▶ [TASK ITEM]:
Starting with the line that contains "# Output of" and stopping after the line that contains "Answer: unscreened plasma frequency 3.07 eV", copy the entries below exactly. Include nothing else.

(Saved entries)
# A fitted model's guesses for real and hypothetical materials

crystal, symmetry, case, theory, remark, result
TlVO₃, Pc, -, ML-r2SCAN, without LO-TO splitting, highest phonon wavenumber at q = 0 (without LO–TO splitting) 949 cm-1
La2PdGe2, Pbcm, -, ML-r2SCAN, -, shear modulus μ 34.7 GPa
NiGa₂, Cmcm, -, ML-r2SCAN, -, estimated bandgap energy 0.00 eV
Mg₂CdAs₂, P3m1, -, ML-r2SCAN, -, static k value 26.3
two-layer ZnIn₂Te₄ (bulk space group 186), -, -, ML-r2SCAN+rVV10, this method failed a lab check, reversible work of separation per unit interface area 0.282 J m⁻²
interface of Al₀.₆₈₇₅In₀.₃₁₂₅P with GaP₀.₁₂₅As₀.₈₇₅ grown on Al₀.₅Ga₀.₅P(001), -, -, ML-HSE06 + spin-orbit coupling, this method failed a lab check, valence band lineup (In₀.₃₁₂₅Al₀.₆₈₇₅P measured from GaAs₀.₈₇₅P₀.₁₂₅) -0.87 eV
"amorphous Si₅₄B₈N₁₂H₂₆ (at.%, density 2.081 g/cm³)", -, -, ML-r2SCAN, a learned potential made the glass, static relative permittivity 12.0
Al, Fm-3m, dilute Te dopant, ML-r2SCAN, -, solution energy referenced to the solute's elemental chemical potential 1.79 eV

crystal	method	remark	ΔE_form [eV/atom]
a-Hf19.4Ti10.5Y4.1O66	ML-r²SCAN+rVV10	a learned potential made the glass	-3.64
WTi metallic glass (atomic ratio W:Ti = 61:39)	ML-r2SCAN meta-GGA	a learned potential made the glass	0.25
amorphous Si72H22Ca6 at 2.195 g/cm³	ML-r²SCAN+rVV10	a learned potential made the glass	0.11
a-Si27.9B7.1Ca2.2O50.8N11.9	ML-r²SCAN+rVV10	a learned potential made the glass	-2.49
amorphous Sn74W15Ge11 oxide	ML-r²SCAN+rVV10	a learned potential made the glass	-1.79
a-Zn23.3Al10.9B6.8W4.6O35.9N18.5	ML-r²SCAN+rVV10	a learned potential made the glass	-1.72
a-B24K17.5Si4.6O53.9	ML-r²SCAN+rVV10	a learned potential made the glass	-2.53
FeZrSi metallic glass (atomic ratio Fe:Zr:Si = 68:8:24)	ML-r2SCAN meta-GGA	a learned potential made the glass	-0.14
amorphous Si59Sr22Ge19 oxide	ML-r²SCAN+rVV10	a learned potential made the glass	-2.82
a-Hf16.2La10.9Ti8.1O64.9	ML-r²SCAN+rVV10	a learned potential made the glass	-3.69
a-Ti17.7Te9.2Ba4.3Sc4.3O64.5	ML-r²SCAN+rVV10	a learned potential made the glass	-2.79
a-LaSeS (atomic ratio La:Se:S = 84:5:11)	ML-r²SCAN+rVV10	a learned potential made the glass	-0.59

{"formula": "In4GeSb4", "sg": "I4/m", "case": "Sb_Ge + Ge_Sb antisite pair, charge: 0", "xc": "ML-r2SCAN", "formation energy of a close antisite pair [eV]": 0.17}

| formula | theory | remark | hole barrier from the first layer into the second [eV] |
|---|---|---|---|
| GaSb/In0.125Al0.875Sb on GaSb(001) | ML-HSE06 + spin-orbit coupling | this method failed a lab check | 0.3 |
| In0.25Al0.75As0.375Sb0.625–AlAs0.25Sb0.75 heterointerface, (001) orientation, at the in-plane lattice constant of InAs | ML-HSE06 + spin-orbit coupling | this method failed a lab check | 0.0 |
| InAs0.5Sb0.5/In0.5Al0.5As on InP(110) | ML-HSE06 + spin-orbit coupling | this method failed a lab check | 1.1 |
| AlAs0.3125P0.6875/In0.5Ga0.5P on GaAs(001) | ML-HSE06 + spin-orbit coupling | this method failed a lab check | -0.3 |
{"formula": "CdxMg1−xSe (x = 0.8125)/Ge1−xSnx (x = 0.03125) heterojunction (substrate: InP(001))", "xc": "ML-HSE06 + spin-orbit coupling", "remark": "this method failed a lab check", "conduction band discontinuity ΔE_c (positive if higher in Ge0.96875Sn0.03125) [eV]": -0.04}
{"formula": "a-P0.13Te0.44Se0.23S0.2", "xc": "ML-r2SCAN with HSE06's shift", "remark": "a learned potential made the glass; this method failed a lab check", "predicted Tauc band gap [eV]": 0.80}
{"formula": "Al3GaSb4", "sg": "P-43m, No. 215", "case": "point defect Si_Ga, at the chemical potential limit most favorable to the defect", "xc": "ML-r2SCAN+rVV10 with HSE06 band edges", "remark": "further charges may be stable", "defect formation energy E^f for a mid-gap Fermi level [eV]": 0.65}
{"formula": "Ir3SrKSi3", "sg": "P4/nmm, No. 129", "xc": "ML-r2SCAN+rVV10", "formation energy [eV atom⁻¹]": -0.75}
{"formula": "CrSi2", "sg": "P6222", "case": "interstitial H", "xc": "ML-r2SCAN with HSE06 band edges", "remark": "further charges may be stable", "E(+1/0) - E_VBM [eV]": 0.96}
{"formula": "AlCdAsSe", "sg": "R3m, No. 160", "case": "point defect Co_Cd", "xc": "an ML model of the study of a defect (r2SCAN+rVV10, against HSE06's band edges, with one trapped carrier's self-interaction removed)", "remark": "further charges may be stable", "ΔE_f of the defect at midgap under optimal growth conditions for its formation [eV]": 0.89}
{"formula": "HfPb2O4", "sg": "Aea2, No. 41", "xc": "ML-HSE06", "electronic contribution to the dielectric constant": 5.11}
{"formula": "Zn0.4375Mg0.5625Se/In0.875Al0.125P on InP(001)", "xc": "ML-HSE06 + spin-orbit coupling", "remark": "this method failed a lab check", "conduction band discontinuity ΔE_c (positive if higher in In0.875Al0.125P) [eV]": -0.38}
{"formula": "PdCu", "sg": "P4/mmm, No. 123", "case": "Pd–Cu exchange defect, charge: 0", "xc": "ML-r2SCAN", "close anti-site pair energy [eV]": 0.65}
{"formula": "SiGeVO6", "sg": "P42nm, No. 102", "xc": "ML-r2SCAN+U", "effective mass of holes [m0]": 6.8}
{"formula": "WLuO4Br", "sg": "P4/nmm, No. 129", "case": "migration of the lutetium vacancy, ion charge: 2, path: the easiest", "xc": "ML-HSE06 on a learned potential's paths", "activation barrier for hopping [eV]": 2.27}
{"formula": "In0.3125Ga0.6875As/Hg0.4375Zn0.5625S0.4375Se0.5625 on GaAs(001)", "xc": "ML-HSE06 + spin-orbit coupling", "remark": "this method failed a lab check", "valence band discontinuity ΔE_v (positive if higher in In0.3125Ga0.6875As) [eV]": 0.75}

# Learned estimates of DFT results for known or invented materials

ML-r2SCAN with HSE06 band edges run on kiddcreekite Cu6S8SnW, point defect Sn(Cu) (remark: further charges may be stable) finished: charge-state transition level (+/0) referenced to the VBM = 1.46 eV
ML-r2SCAN with HSE06 band edges run on Li4CaP2 [P2], P on Li's site (remark: further charges may be stable) finished: charge-state transition level (+/0) referenced to the VBM = 0.80 eV
ML-r2SCAN+rVV10 with HSE06 band edges run on InSbSeS2 [R-3m], F on Se's site (remark: further charges may be stable) finished: charge-state transition level (+/0) referenced to the VBM = 1.09 eV
ML-r2SCAN with HSE06 band edges run on AlN [P63mc], point defect Al(N) (remark: further charges may be stable) finished: charge-state transition level (+/0) referenced to the VBM = 3.65 eV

Neural-network predictions for possibly hypothetical materials (not simulated directly).

ML-DFT-r2SCAN gives melt-quenched amorphous Te<sub>0.48</sub>Se<sub>0.48</sub>Mg<sub>0.04</sub> (remark: a learned potential made the glass) a static k value of 24.3.

ML-DFT-r2SCAN gives melt-quenched amorphous aluminum zirconium silicon oxynitride (Zr/(Al+Zr+Si) = 0.33, Si/(Al+Zr+Si) = 0.31, N/(N+O) = 0.47) (remark: a learned potential made the glass) a static k value of 14.3.

ML-DFT-r2SCAN predicts that melt-quenched amorphous B<sub>0.54</sub>N<sub>0.28</sub>C<sub>0.18</sub> (1.925 g/cc) (remark: a learned potential made the glass) has a static k value of 7.6.

ML-DFT-r2SCAN predicts that melt-quenched amorphous lanthanum phosphorus oxynitride (P/(La+P) = 0.34, N/(N+O) = 0.25) (remark: a learned potential made the glass) has a static k value of 19.8.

Estimates, from a fitted model

# ML-estimated energy gap [eV]; ML-estimated volume per atom [Å³]; ML-estimated modulus of elasticity [GPa]; ML-estimated hardness [GPa]
ClCs2I5Ti | 1.0 40 15.0 0.8
hexagonal Ga5C3N (space group P6_3/mmc) | 1.6 12.4 216 9
orthorhombic Rb2CoO2 (space group Ibam) | 2.3 21 32.4 1.9
orthorhombic Eu5Te4Ga4S7 (space group Imm2) | 1.7 27 54 2.4
tetragonal Ge0.969Ga0.026Mo0.0048Sb0.0002O2 (space group P4_2/mnm) | 4.6 9.4 352 19
LaGd3Mg9Sb9P | 0.47 28 70 2.6
Yb2Zn0.2Cd0.8S4 | 2.5 24 65 3.1
NaBi0.9Ta0.1O2 | 2.7 15.5 63 2.6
* YGa contact on AlGaSb2(001): ML-r²SCAN interface energy per unit area -0.1 J m-2
* Sc3Si5 on Ga2AsP(001): ML-r²SCAN interface energy per unit area 0.1 J m-2
* HfMo2 contact on GaAs(110): ML-r²SCAN interface energy per unit area 0.5 J m-2
* CoSi on GaP(110): ML-r²SCAN interface energy per unit area 1.8 J m-2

# Output of a DFT surrogate (not first-principles results)

Task: estimate the ML-r2SCAN+rVV10 result for potassium chromium zirconium sulfide (KCrZrS4) (P2/m).
Answer: K0 39.6 GPa

Task: estimate the ML-r2SCAN+rVV10 result for amorphous Al80Ca20 oxide (remark: a learned potential made the glass).
Answer: E-modulus 121 GPa

Task: estimate the ML-r2SCAN+rVV10 result for CaY17HfSb9As4 (P2/m).
Answer: estimated bandgap 0.00 eV

Q: What does an ML model of a dielectric-dependent hybrid + SOC give for the β-In0.5Ga1.5O3/β-AlGaO3 heterojunction, (001) orientation, at the in-plane lattice constant of β-Al0.75In0.25GaO3 (remark: this method failed a lab check)?
A: The electron barrier from β-In0.5Ga1.5O3 into β-AlGaO3 is 1.23 eV.

Task: estimate the ML-r2SCAN+rVV10 with HSE06 band edges result for monolayer GeS on Al(100) (remark: this method failed a lab check).
Answer: Ec − EF at the interface 0.91 eV

Q: What does ML-r2SCAN+rVV10 give for LuPSe3 (P21)?
A: The estimated bandgap is 1.19 eV.

Task: estimate the ML-r2SCAN+rVV10 result for TiH2 (112) (I4/mmm)/Si (100) (Fd-3m), lattice match 2 (remark: this method failed a lab check).
Answer: interfacial work of separation 2.18 J/m²

Task: estimate the ML-r2SCAN+rVV10 result for non-crystalline Hf28.1La10.9O37.8N23.2 (remark: a learned potential made the glass).
Answer: density (d) 8.70 g/cm³

Task: estimate the ML-HSE06 result for Va_Ti in intermetallic LiTiPdGa (F-43m) (remark: further charges may be stable).
Answer: donor level (+1/0) above Ev 0.18 eV

Task: estimate the ML-r2SCAN+rVV10 result for non-crystalline S-Bi-Sn (17 at.% Bi and 16 at.% Sn, balance S) (remark: a learned potential made the glass).
Answer: density (d) 4.31 g/cm³

Q: What does ML-r2SCAN+rVV10 give for K2CdSiSe4 (Pca21)?
A: The isotopically pure average lattice thermal conductivity at 300 K (r2SCAN, BTE) is 0.50 W/m-K.

Q: What does ML-r2SCAN give for the LaRh2/Si (001) metal-semiconductor junction?
A: The interface energy E_int is -0.88 J/m².

Q: What does ML-r2SCAN give for intermetallic LaSc2Cu9 (R-3m)?
A: The estimated bandgap is 0.00 eV.

Task: estimate the ML-r2SCAN result for intermetallic SrTiTaNb (P-4).
Answer: unscreened plasma frequency 3.07 eV

Task: estimate the ML-HSE06 result for the (0001) surface of Ca3Ga2P4 (P63/m) (from the bulk band edges).
Answer: E_vac − E_VBM 4.03 eV

Q: What does ML-r2SCAN+rVV10 with HSE06 band edges give for Fm-3m NiO(100) on P63/mmc WSe2(0001)?
A: The hole barrier from NiO into WSe2 is -0.71 eV.

Q: What does ML-HSE06 give for Va_F in potassium sodium copper fluoride (KNaCuF6) (P312) (remark: further charges may be stable)?
A: The donor level (+1/0) above Ev is 1.12 eV.

Q: What does ML-r2SCAN+rVV10 give for a (1 2 1) slab of strontium hafnium titanium oxide (Sr2HfTiO6) (I4/m)?
A: The E_vac − E_VBM is 6.20 eV.

Q: What does ML-r2SCAN give for intermetallic BaCu4In (1 0 0) (Cmmm)?
A: The surface energy γ is 0.78 J/m².

Task: estimate the ML-r2SCAN result for Ti2Ni2SeAsAl2 (P-4m2).
Answer: shear modulus 55 GPa

Task: estimate the ML-r2SCAN with HSE06 band edges result for the PdCu/AlGaN2 (10-10) metal-semiconductor junction (remark: this method failed a lab check).
Answer: Ec − EF at the interface 2.31 eV

Task: estimate the ML-r2SCAN result for intermetallic ErIr3Ni (Pm-3m).
Answer: K0 237 GPa

Q: What does an ML model of the study of a defect (r2SCAN, against HSE06's band edges) give for Mg_i in ordered In1.5Al0.5O3 (R-3) (remark: further charges may be stable)?
A: The defect formation energy (DFE) with EF at the center of the band gap, under defect-favoring growth conditions is 0.50 eV.

Q: What does an ML model of a dielectric-dependent hybrid + SOC give for the LaYO3/Ba0.5Sr0.5HfO3 heterojunction, (001) orientation, at the in-plane lattice constant of K0.5Na0.5NbO3 (remark: this method failed a lab check)?
A: The hole barrier from LaYO3 into Ba0.5Sr0.5HfO3 is 0.43 eV.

▶ [SOLUTION FOR THIS TASK]:
# Output of a DFT surrogate (not first-principles results)

Task: estimate the ML-r2SCAN+rVV10 result for potassium chromium zirconium sulfide (KCrZrS4) (P2/m).
Answer: K0 39.6 GPa

Task: estimate the ML-r2SCAN+rVV10 result for amorphous Al80Ca20 oxide (remark: a learned potential made the glass).
Answer: E-modulus 121 GPa

Task: estimate the ML-r2SCAN+rVV10 result for CaY17HfSb9As4 (P2/m).
Answer: estimated bandgap 0.00 eV

Q: What does an ML model of a dielectric-dependent hybrid + SOC give for the β-In0.5Ga1.5O3/β-AlGaO3 heterojunction, (001) orientation, at the in-plane lattice constant of β-Al0.75In0.25GaO3 (remark: this method failed a lab check)?
A: The electron barrier from β-In0.5Ga1.5O3 into β-AlGaO3 is 1.23 eV.

Task: estimate the ML-r2SCAN+rVV10 with HSE06 band edges result for monolayer GeS on Al(100) (remark: this method failed a lab check).
Answer: Ec − EF at the interface 0.91 eV

Q: What does ML-r2SCAN+rVV10 give for LuPSe3 (P21)?
A: The estimated bandgap is 1.19 eV.

Task: estimate the ML-r2SCAN+rVV10 result for TiH2 (112) (I4/mmm)/Si (100) (Fd-3m), lattice match 2 (remark: this method failed a lab check).
Answer: interfacial work of separation 2.18 J/m²

Task: estimate the ML-r2SCAN+rVV10 result for non-crystalline Hf28.1La10.9O37.8N23.2 (remark: a learned potential made the glass).
Answer: density (d) 8.70 g/cm³

Task: estimate the ML-HSE06 result for Va_Ti in intermetallic LiTiPdGa (F-43m) (remark: further charges may be stable).
Answer: donor level (+1/0) above Ev 0.18 eV

Task: estimate the ML-r2SCAN+rVV10 result for non-crystalline S-Bi-Sn (17 at.% Bi and 16 at.% Sn, balance S) (remark: a learned potential made the glass).
Answer: density (d) 4.31 g/cm³

Q: What does ML-r2SCAN+rVV10 give for K2CdSiSe4 (Pca21)?
A: The isotopically pure average lattice thermal conductivity at 300 K (r2SCAN, BTE) is 0.50 W/m-K.

Q: What does ML-r2SCAN give for the LaRh2/Si (001) metal-semiconductor junction?
A: The interface energy E_int is -0.88 J/m².

Q: What does ML-r2SCAN give for intermetallic LaSc2Cu9 (R-3m)?
A: The estimated bandgap is 0.00 eV.

Task: estimate the ML-r2SCAN result for intermetallic SrTiTaNb (P-4).
Answer: unscreened plasma frequency 3.07 eV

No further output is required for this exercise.